DIRECTIONS FOR THIS TASK :: Retype each line of the listing below, from the first through the one holding "cluster of 2", with no other lines.

RECORDS FOR THIS TASK ::

Simulation summary

Formula & Space group & Case & Functional & Remark & Result \\
\hline
free-standing HfO$_{2}$ slab (parent phase: monoclinic P21/c, orientation: (011), cation layers: 8) & - & 1 HF adsorbed on each surface per 37 Å² cell & r2SCAN+rVV10 & not checked against measurements; sensitive to the arrangement of H & abs. face-to-face vacuum-level offset 0.00 eV; ΔIP vs. bare film (bulk VBM reference, mean of both surfaces) 1.26 eV \\
a-Si$_{3}$N$_{4}$ slab terminated by NH$_{2}$ (4.3 nm⁻²) and NH (4.3 nm⁻²) & - & reaction N-H* + MoO2Cl2 → N-MoO2Cl* + HCl at a full inhibitor layer of CF3COOH (bound by CF3COOH + NH2* → C2O2F3* + NH3; 3.4 per nm²), less one molecule per cell,, cell footprint 1.16 nm² & HSE06-D3(BJ)//r2SCAN+rVV10 & not checked against measurements; its edge-sharing tetrahedra may be unusually reactive; one patch of a glass that a learned potential made; the slab has a lower form & transition-state energy relative to the separated reactants 0.00 eV; reaction barrier from the adsorbed state 1.02 eV; reaction energy before product desorption, relative to the separated reactants -0.02 eV; reaction energy including product desorption, relative to the separated reactants 0.06 eV \\
cluster of 2 Pd atoms on the clean W termination of WC(0001) & - & most stable isomer lying flat on the surface & r2SCAN+rVV10 & - & shortest intracluster Pd–Pd distance 2.92 Å; minimum distance to surface W atoms 2.59 Å; sum of the Bader charges of the cluster atoms -1.04 e; net Hirshfeld spin moment of the cluster 0.0 μB; cluster/support interaction energy with the isolated cluster kept at its adsorbed geometry (positive for attraction) 8.80 eV \\
pre-reaction complex of the gas-phase ligand exchange SiH3N(CH3)2 + AlCl3 → SiH2ClN(CH3)2 + AlHCl2 & - & total electron spin 0 & ωB97M-V//ωB97X-D3(BJ) & not checked against measurements & H$_{rel}$ (298 K, separated reactants as zero) -157.9 kJ/mol \\
amorphous InGaZnO_x (In/Ga/Zn molar ratio 2/1/1) & - & O atom (bonded to 3 In; 1.88 Å from the defect) at interstitial H (charge -1; as a hydroxyl; nearest metals In at 2.5 Å, Zn at 2.6 Å, Ga at 2.6 Å, In at 2.6 Å and In at 3.0 Å) & HSE06 on r2SCAN geometries & such values missed their lab check; a learned potential made the glass; it may ionize in a larger cell; metals trap two of the electrons, and in HSE06 such forms are almost never as stable as charge +1; includes a lasting rearrangement of the glass & nuclear quadrupole coupling constant C_Q of ¹⁷O 5.04 MHz \\
TiSi$_{2}$(001) (Strukturbericht C54, clean surface) & - & C atom (in C4H10Ga; bonded to 3 H and C; one of 2 alike) of reacted GaEt3 (split into C4H10Ga (on Si and Ti) and C2H5 (on Si and Ti)), areal coverage of 0.64 per square nanometer & r2SCAN+rVV10 & the thin slab distorts; the surface is metastable, as it has a lower form; other products may be lower & interatomic distance between bonded C and H atoms 1.09 Å; d(C–C) 1.53 Å; vertical offset Δz from the highest non-H atom of the pre-adsorption surface 3.6 Å \\
the aqueous cleavage of the Si-Si bond of Si(OH)F2-SiH3 (a cluster model of silicon) by F⁻ & - & 3 further explicit waters, etchant at 1 mol/L, an alternative to the lowest path found, associative path & LC-ωPBE-D3(BJ)/SMD//B3LYP-D4 & this method missed its lab check & Δ‡G at 25 °C (greatest increase from the reactants or any preceding local minimum) 91.3 kJ/mol \\
zinc-blende Si$_{0.5}$Ge$_{0.5}$ & F$\bar{4}$3m, No. 216 & sulfur-for-silicon substitution (S$_{Si}$), ordered compound, not a random alloy, M$_{tot}$(q = +1) = 1 μB, M$_{tot}$(q = 0) = 0 μB & r²SCAN & such barriers missed their lab check, and real ones can be far lower & Marcus barrier for electron capture in charge state +1 0.64 eV; classical hole capture barrier at charge 0 from the configuration coordinate diagram 2.24 eV; hole capture barrier from Marcus theory (initial charge state 0) 2.42 eV \\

SOLUTION FOR THIS TASK ::
Simulation summary

Formula & Space group & Case & Functional & Remark & Result \\
\hline
free-standing HfO$_{2}$ slab (parent phase: monoclinic P21/c, orientation: (011), cation layers: 8) & - & 1 HF adsorbed on each surface per 37 Å² cell & r2SCAN+rVV10 & not checked against measurements; sensitive to the arrangement of H & abs. face-to-face vacuum-level offset 0.00 eV; ΔIP vs. bare film (bulk VBM reference, mean of both surfaces) 1.26 eV \\
a-Si$_{3}$N$_{4}$ slab terminated by NH$_{2}$ (4.3 nm⁻²) and NH (4.3 nm⁻²) & - & reaction N-H* + MoO2Cl2 → N-MoO2Cl* + HCl at a full inhibitor layer of CF3COOH (bound by CF3COOH + NH2* → C2O2F3* + NH3; 3.4 per nm²), less one molecule per cell,, cell footprint 1.16 nm² & HSE06-D3(BJ)//r2SCAN+rVV10 & not checked against measurements; its edge-sharing tetrahedra may be unusually reactive; one patch of a glass that a learned potential made; the slab has a lower form & transition-state energy relative to the separated reactants 0.00 eV; reaction barrier from the adsorbed state 1.02 eV; reaction energy before product desorption, relative to the separated reactants -0.02 eV; reaction energy including product desorption, relative to the separated reactants 0.06 eV \\
cluster of 2 Pd atoms on the clean W termination of WC(0001) & - & most stable isomer lying flat on the surface & r2SCAN+rVV10 & - & shortest intracluster Pd–Pd distance 2.92 Å; minimum distance to surface W atoms 2.59 Å; sum of the Bader charges of the cluster atoms -1.04 e; net Hirshfeld spin moment of the cluster 0.0 μB; cluster/support interaction energy with the isolated cluster kept at its adsorbed geometry (positive for attraction) 8.80 eV \\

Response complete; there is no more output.